__WORK INSTRUCTION__.
The listing below holds a line with "C 1.993 12.439 16.263" and a later line with "H 0.686 8.32 17.177". Write out those two lines and every line between them, exactly, and nothing else.

::::

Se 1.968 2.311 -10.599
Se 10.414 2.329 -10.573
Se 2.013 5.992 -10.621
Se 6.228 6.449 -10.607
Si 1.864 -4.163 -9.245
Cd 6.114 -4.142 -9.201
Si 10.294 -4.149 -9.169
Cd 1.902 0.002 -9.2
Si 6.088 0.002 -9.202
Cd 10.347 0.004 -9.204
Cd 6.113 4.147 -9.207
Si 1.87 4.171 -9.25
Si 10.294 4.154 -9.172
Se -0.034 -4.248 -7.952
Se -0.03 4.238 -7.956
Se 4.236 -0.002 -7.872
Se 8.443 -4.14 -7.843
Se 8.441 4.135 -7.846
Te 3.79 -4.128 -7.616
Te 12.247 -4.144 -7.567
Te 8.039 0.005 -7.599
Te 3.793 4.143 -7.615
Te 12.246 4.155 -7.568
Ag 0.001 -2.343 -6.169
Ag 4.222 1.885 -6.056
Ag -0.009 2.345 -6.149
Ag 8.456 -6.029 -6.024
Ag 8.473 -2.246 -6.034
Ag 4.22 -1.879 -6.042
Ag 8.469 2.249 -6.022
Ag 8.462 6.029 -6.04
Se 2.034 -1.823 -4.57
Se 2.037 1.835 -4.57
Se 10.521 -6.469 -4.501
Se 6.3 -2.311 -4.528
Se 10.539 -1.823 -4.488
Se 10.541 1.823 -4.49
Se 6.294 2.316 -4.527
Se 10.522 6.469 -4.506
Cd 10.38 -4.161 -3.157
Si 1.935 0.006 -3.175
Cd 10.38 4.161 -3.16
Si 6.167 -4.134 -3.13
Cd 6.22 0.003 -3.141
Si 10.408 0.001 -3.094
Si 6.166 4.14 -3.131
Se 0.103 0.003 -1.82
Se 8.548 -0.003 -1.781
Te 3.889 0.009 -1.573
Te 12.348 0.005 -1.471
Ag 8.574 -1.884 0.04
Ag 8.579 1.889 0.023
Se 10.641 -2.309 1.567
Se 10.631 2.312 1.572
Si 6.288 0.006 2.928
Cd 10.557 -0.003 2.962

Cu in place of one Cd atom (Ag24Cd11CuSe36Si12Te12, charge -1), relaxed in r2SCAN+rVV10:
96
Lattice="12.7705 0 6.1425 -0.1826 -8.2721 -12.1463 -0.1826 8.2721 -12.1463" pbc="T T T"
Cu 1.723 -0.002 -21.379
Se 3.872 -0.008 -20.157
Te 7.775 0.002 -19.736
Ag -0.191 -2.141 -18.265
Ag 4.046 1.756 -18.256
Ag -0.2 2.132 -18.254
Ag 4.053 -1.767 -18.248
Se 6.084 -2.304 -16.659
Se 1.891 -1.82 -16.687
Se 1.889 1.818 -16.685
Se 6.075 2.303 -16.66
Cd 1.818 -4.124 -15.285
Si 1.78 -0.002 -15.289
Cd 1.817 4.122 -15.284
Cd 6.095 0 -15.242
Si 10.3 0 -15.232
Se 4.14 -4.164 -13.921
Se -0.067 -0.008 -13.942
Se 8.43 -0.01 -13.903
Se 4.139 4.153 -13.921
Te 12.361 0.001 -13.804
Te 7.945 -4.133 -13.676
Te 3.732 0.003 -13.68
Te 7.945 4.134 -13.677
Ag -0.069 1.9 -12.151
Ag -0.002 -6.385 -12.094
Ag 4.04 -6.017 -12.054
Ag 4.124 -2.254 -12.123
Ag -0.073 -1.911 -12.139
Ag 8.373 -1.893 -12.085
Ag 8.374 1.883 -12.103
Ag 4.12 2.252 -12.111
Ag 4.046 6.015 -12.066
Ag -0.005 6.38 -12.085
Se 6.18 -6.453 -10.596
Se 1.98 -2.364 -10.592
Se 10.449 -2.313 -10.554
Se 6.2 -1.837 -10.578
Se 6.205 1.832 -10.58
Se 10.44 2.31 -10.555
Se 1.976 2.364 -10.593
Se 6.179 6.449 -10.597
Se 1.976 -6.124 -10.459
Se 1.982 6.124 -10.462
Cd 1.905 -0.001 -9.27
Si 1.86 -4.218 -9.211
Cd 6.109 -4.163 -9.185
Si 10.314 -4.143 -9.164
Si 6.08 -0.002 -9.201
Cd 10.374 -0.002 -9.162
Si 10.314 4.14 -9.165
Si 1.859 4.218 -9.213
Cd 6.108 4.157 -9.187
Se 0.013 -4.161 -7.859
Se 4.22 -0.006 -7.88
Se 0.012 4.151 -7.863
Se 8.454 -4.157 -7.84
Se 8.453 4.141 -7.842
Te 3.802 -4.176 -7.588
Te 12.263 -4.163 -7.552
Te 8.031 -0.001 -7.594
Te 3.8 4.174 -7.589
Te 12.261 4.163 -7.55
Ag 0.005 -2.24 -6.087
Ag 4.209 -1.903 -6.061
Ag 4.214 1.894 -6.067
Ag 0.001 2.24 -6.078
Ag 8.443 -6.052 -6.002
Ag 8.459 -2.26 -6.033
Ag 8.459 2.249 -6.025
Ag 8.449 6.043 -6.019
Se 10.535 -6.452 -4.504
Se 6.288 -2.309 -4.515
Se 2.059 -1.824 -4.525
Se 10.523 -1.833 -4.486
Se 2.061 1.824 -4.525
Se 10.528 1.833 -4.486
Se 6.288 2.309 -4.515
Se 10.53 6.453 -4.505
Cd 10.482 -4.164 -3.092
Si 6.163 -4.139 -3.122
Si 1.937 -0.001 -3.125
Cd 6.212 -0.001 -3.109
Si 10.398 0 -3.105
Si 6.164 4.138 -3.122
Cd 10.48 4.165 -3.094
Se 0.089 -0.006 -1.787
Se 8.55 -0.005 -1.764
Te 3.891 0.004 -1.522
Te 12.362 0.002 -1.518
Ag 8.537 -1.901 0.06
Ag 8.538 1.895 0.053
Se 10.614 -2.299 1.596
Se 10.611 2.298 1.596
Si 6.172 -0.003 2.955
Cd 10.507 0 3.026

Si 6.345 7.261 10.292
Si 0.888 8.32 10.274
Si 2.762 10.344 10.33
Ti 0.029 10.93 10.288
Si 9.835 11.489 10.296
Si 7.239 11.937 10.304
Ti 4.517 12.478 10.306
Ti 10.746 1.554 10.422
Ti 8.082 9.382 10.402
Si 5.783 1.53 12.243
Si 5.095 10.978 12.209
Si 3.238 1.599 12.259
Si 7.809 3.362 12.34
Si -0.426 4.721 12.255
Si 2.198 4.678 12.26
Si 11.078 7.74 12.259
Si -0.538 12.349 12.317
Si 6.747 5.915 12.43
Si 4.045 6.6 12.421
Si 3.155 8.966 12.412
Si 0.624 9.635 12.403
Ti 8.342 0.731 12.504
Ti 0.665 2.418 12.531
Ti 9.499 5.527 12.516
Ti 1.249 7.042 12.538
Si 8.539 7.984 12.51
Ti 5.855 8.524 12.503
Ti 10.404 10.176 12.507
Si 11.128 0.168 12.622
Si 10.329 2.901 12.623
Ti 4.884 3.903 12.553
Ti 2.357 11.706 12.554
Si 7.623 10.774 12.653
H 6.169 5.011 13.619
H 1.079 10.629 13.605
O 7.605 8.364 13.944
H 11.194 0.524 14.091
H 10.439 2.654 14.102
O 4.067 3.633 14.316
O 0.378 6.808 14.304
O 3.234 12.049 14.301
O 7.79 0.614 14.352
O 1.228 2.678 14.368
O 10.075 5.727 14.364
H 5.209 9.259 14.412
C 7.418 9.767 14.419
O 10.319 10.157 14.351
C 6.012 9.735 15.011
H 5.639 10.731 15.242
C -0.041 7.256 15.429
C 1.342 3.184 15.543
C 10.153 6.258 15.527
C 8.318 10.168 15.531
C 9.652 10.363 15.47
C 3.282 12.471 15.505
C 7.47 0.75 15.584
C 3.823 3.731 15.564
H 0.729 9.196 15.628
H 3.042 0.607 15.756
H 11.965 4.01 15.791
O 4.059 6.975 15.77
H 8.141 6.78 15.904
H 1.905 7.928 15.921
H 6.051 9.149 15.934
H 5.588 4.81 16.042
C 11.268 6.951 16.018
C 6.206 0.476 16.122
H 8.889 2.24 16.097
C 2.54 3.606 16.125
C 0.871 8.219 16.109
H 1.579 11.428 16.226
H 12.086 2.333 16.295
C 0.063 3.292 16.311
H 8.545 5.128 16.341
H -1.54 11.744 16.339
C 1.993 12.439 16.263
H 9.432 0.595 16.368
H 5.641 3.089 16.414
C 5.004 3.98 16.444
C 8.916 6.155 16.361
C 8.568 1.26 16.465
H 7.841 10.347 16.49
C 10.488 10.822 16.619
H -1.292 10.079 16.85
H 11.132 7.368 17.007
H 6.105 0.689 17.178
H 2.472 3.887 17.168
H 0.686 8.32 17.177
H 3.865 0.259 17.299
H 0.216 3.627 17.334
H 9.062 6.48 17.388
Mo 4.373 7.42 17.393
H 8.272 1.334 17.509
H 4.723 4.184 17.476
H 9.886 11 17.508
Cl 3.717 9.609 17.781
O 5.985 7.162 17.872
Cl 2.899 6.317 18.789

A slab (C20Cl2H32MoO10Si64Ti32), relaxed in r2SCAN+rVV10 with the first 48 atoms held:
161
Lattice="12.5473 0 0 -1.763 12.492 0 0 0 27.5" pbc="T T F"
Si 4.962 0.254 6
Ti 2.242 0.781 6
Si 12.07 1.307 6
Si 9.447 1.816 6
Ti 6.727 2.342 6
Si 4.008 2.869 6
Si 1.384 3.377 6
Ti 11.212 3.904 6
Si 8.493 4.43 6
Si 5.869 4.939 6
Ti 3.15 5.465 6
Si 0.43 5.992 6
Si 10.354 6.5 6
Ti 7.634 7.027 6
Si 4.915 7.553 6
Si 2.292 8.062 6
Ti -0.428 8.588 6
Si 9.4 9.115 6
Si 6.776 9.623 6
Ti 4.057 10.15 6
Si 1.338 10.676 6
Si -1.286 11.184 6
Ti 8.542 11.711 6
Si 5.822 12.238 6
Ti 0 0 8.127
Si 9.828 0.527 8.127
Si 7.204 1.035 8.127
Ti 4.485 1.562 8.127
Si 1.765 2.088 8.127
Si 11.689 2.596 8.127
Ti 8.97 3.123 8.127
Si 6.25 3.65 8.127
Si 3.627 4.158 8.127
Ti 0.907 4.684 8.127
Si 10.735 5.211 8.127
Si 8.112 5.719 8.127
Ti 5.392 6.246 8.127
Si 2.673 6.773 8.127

::::

__WRITTEN ANSWER__.
C 1.993 12.439 16.263
H 9.432 0.595 16.368
H 5.641 3.089 16.414
C 5.004 3.98 16.444
C 8.916 6.155 16.361
C 8.568 1.26 16.465
H 7.841 10.347 16.49
C 10.488 10.822 16.619
H -1.292 10.079 16.85
H 11.132 7.368 17.007
H 6.105 0.689 17.178
H 2.472 3.887 17.168
H 0.686 8.32 17.177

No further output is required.